_AIM OF THE EXERCISE_
When you reach the line that contains "hexagonal MoTe2(0001)/trigonal Pr2O3(0001)" in the data below, start reproducing lines exactly, and stop after the line that contains "orthorhombic InGaN2(110) [wurtzite".
Start of DATA SUPPLIED
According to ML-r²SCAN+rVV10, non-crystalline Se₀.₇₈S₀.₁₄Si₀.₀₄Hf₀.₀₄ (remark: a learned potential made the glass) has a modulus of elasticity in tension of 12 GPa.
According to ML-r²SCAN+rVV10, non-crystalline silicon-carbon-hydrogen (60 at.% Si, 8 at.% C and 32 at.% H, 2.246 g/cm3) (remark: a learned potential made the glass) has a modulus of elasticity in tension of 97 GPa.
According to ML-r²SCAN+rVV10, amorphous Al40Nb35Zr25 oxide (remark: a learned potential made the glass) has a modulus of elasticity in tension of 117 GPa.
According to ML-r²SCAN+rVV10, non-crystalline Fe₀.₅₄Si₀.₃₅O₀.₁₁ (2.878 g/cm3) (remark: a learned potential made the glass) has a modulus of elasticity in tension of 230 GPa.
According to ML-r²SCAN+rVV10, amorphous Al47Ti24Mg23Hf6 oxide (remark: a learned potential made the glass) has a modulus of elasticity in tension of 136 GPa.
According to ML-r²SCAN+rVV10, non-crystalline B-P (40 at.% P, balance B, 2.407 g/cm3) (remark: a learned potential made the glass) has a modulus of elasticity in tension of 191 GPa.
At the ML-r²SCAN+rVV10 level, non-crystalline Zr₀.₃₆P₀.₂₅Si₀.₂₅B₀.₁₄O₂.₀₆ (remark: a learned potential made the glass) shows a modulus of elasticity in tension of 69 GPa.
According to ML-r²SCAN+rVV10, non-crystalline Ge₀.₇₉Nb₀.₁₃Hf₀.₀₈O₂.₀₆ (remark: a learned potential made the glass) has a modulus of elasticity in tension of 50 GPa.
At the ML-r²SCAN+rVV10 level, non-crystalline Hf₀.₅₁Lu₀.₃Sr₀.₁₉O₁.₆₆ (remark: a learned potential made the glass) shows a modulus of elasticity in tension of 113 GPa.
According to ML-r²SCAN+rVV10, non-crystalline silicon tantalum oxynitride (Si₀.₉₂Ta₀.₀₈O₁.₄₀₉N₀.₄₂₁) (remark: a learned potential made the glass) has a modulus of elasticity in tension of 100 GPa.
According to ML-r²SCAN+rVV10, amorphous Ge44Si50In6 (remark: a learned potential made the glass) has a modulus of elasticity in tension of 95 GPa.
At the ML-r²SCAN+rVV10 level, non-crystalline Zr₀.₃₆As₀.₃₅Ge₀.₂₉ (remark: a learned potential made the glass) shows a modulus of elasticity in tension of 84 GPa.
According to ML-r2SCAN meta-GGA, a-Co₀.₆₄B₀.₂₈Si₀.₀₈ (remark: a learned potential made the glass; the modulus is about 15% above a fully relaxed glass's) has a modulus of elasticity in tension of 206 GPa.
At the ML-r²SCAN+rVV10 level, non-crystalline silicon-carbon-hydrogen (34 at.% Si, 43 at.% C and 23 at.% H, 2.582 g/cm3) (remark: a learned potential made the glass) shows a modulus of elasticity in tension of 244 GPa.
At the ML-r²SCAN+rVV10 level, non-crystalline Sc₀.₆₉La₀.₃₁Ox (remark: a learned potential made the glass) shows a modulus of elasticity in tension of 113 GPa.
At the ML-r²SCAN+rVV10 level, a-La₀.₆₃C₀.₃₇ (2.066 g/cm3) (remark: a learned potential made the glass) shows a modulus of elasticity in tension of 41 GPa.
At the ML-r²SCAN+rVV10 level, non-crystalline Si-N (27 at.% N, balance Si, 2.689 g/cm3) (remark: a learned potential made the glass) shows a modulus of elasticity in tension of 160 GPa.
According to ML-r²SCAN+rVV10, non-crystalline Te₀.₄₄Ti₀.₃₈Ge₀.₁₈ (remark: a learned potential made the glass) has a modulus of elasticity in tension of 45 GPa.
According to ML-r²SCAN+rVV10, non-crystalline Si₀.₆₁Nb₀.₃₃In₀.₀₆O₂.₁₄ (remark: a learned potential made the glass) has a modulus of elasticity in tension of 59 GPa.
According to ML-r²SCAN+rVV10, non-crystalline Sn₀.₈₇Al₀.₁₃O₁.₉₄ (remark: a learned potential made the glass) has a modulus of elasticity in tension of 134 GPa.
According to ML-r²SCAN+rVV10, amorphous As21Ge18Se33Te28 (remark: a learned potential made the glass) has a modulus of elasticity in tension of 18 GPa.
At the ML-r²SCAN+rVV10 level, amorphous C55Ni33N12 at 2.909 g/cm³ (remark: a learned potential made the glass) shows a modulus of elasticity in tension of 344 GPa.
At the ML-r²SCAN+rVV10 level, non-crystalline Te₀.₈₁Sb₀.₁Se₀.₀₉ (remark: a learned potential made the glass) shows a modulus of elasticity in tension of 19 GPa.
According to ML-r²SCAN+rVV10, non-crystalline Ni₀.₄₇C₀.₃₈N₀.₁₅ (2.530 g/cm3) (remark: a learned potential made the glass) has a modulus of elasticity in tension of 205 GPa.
End of DATA SUPPLIED
Start of DATA SUPPLIED
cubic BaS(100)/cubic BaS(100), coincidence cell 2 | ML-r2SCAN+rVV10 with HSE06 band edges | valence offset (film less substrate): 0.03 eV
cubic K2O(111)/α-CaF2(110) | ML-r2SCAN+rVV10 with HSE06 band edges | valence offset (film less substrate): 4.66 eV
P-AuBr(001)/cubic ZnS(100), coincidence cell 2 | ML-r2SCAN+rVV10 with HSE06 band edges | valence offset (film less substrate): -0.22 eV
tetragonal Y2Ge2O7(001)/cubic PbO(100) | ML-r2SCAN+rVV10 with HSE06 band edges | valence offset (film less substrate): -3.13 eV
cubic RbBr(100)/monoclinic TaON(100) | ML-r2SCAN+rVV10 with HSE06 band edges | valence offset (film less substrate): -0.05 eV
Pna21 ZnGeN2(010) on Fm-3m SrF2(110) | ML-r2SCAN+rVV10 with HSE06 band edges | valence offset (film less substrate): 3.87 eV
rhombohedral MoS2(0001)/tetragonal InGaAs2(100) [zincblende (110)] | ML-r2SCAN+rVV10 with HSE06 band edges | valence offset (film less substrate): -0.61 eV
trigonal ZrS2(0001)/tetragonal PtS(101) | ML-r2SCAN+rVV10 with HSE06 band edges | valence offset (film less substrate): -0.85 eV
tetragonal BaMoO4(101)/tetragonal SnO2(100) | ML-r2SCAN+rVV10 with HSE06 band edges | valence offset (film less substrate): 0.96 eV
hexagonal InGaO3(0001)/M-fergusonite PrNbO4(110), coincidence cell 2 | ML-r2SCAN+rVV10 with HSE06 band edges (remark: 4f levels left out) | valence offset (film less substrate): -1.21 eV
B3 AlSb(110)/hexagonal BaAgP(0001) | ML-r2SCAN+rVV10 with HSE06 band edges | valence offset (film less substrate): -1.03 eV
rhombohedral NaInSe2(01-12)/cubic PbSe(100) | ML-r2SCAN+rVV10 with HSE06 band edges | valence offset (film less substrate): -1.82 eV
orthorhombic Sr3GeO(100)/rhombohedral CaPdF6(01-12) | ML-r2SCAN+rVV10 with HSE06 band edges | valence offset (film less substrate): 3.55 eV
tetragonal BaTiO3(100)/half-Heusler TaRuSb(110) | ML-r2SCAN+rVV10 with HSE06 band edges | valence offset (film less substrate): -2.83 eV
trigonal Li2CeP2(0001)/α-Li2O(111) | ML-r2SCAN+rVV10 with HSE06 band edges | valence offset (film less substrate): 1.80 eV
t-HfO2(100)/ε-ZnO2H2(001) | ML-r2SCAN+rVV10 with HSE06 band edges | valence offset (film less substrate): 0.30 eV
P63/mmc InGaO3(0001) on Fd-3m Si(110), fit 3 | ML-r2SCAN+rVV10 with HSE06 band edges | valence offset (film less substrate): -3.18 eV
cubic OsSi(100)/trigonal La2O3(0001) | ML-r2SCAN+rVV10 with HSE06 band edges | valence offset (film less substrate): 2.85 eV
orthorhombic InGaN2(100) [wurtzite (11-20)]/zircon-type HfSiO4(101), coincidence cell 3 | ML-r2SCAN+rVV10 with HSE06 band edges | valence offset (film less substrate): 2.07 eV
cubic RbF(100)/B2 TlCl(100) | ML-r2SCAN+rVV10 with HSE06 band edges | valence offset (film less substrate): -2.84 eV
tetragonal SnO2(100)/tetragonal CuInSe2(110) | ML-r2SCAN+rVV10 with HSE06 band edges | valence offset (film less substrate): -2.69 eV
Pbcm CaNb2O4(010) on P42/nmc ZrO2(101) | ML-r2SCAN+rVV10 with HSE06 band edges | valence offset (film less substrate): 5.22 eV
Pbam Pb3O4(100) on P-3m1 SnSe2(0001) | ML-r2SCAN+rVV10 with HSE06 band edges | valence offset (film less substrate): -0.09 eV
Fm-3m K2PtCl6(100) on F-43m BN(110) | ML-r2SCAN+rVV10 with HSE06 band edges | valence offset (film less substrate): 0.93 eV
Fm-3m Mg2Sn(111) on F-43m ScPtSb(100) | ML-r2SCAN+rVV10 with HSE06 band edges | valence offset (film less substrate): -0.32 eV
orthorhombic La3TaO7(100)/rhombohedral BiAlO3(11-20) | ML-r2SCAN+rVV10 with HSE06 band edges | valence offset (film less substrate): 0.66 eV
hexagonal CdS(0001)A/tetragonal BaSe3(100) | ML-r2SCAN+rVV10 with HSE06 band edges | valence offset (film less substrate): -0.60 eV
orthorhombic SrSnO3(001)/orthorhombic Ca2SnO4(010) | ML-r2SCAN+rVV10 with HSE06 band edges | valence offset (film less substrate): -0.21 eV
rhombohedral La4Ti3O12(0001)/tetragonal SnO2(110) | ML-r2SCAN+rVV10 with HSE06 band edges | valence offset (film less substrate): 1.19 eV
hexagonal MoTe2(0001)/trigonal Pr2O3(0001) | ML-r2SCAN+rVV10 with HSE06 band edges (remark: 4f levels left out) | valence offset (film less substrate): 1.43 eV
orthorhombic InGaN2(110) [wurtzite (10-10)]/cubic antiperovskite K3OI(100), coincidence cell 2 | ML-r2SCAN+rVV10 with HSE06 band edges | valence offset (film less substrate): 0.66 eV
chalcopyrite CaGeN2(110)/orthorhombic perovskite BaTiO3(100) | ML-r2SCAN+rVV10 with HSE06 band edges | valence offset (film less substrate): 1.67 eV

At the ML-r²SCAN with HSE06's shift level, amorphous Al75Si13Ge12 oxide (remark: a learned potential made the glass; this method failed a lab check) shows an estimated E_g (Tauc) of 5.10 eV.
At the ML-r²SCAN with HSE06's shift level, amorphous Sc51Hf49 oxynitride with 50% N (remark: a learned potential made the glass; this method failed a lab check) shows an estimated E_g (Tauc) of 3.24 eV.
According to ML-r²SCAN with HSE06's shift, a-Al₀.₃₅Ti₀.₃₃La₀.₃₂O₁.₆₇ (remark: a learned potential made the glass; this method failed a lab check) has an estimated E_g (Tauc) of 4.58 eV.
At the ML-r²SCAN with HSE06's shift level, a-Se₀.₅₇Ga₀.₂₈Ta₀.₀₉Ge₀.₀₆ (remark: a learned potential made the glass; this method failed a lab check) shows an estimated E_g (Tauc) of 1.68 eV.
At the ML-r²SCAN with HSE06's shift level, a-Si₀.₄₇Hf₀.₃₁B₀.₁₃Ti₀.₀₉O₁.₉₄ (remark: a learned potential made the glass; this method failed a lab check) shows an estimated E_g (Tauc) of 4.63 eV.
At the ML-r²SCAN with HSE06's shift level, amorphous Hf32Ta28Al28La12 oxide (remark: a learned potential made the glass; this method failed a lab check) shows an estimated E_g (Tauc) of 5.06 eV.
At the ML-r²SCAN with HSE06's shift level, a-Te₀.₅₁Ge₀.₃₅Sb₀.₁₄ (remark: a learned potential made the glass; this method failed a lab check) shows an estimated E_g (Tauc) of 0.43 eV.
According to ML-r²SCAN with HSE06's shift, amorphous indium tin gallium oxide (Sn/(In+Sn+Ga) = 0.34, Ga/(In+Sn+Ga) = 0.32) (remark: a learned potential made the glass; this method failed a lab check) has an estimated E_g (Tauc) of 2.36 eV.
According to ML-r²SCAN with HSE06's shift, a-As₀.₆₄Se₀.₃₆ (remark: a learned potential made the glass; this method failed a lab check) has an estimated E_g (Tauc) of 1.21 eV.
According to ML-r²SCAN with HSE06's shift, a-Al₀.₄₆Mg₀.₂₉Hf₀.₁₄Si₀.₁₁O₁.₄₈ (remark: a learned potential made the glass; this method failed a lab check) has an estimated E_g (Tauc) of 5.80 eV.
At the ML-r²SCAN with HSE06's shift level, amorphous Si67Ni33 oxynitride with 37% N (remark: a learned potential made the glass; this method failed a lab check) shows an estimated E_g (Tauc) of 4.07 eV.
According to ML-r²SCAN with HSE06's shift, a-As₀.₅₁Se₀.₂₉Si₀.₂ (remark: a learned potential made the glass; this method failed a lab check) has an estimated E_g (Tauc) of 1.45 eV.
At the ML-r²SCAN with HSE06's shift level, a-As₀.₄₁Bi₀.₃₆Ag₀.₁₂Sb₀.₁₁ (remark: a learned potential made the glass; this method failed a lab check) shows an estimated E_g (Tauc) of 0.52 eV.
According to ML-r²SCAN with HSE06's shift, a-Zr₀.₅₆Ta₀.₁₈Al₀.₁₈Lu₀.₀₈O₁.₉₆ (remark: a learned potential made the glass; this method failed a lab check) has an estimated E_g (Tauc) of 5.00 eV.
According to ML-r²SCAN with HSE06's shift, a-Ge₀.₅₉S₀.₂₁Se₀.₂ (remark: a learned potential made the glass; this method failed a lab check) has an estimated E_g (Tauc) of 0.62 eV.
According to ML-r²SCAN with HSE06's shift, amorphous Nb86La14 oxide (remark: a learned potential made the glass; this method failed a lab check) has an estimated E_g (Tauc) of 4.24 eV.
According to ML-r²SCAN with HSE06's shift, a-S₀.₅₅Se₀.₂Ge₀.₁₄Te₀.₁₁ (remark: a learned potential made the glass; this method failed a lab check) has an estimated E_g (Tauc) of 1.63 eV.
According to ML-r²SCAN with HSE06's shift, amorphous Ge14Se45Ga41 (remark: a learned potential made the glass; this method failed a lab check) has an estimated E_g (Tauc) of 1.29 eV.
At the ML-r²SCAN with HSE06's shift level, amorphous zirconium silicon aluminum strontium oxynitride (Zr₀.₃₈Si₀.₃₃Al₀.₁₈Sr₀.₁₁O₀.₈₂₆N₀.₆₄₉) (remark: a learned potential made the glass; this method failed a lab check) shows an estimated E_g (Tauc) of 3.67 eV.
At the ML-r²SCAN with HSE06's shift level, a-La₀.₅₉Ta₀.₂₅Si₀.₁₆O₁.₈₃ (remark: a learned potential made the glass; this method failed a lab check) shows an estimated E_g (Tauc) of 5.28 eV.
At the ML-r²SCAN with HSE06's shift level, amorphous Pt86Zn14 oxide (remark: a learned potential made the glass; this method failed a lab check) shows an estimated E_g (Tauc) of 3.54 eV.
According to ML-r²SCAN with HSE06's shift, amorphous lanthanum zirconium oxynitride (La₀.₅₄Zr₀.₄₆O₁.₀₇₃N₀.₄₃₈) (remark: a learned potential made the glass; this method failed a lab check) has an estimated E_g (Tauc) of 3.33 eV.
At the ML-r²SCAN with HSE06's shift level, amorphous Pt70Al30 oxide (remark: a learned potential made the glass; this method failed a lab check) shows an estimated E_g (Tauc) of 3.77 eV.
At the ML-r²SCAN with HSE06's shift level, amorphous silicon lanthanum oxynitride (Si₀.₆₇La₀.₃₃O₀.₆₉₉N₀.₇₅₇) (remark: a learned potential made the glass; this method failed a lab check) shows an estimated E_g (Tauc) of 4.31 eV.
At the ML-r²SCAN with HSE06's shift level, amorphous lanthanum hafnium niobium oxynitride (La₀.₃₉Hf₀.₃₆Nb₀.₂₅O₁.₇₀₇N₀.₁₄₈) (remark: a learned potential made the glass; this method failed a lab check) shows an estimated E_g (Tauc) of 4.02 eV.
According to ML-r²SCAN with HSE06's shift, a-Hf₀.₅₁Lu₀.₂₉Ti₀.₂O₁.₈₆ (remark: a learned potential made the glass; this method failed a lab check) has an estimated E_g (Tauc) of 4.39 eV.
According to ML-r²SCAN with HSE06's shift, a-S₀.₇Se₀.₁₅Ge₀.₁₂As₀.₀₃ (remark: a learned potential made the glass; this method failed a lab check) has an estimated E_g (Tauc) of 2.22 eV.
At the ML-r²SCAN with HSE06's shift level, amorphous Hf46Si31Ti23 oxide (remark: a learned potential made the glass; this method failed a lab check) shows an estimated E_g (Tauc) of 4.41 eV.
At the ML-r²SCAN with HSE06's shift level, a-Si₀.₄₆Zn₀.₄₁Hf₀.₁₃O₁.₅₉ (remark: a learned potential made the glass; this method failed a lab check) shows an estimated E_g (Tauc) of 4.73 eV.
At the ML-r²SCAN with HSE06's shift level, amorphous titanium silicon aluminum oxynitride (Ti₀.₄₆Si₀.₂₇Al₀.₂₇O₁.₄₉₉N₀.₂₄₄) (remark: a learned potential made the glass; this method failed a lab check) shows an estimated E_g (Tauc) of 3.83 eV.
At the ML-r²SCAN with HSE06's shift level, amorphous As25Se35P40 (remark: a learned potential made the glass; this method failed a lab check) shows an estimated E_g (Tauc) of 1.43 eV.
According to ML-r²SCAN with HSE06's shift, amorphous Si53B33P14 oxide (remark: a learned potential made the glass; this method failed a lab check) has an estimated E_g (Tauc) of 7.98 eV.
End of DATA SUPPLIED
_RESPONSE AREA_
hexagonal MoTe2(0001)/trigonal Pr2O3(0001) | ML-r2SCAN+rVV10 with HSE06 band edges (remark: 4f levels left out) | valence offset (film less substrate): 1.43 eV
orthorhombic InGaN2(110) [wurtzite (10-10)]/cubic antiperovskite K3OI(100), coincidence cell 2 | ML-r2SCAN+rVV10 with HSE06 band edges | valence offset (film less substrate): 0.66 eV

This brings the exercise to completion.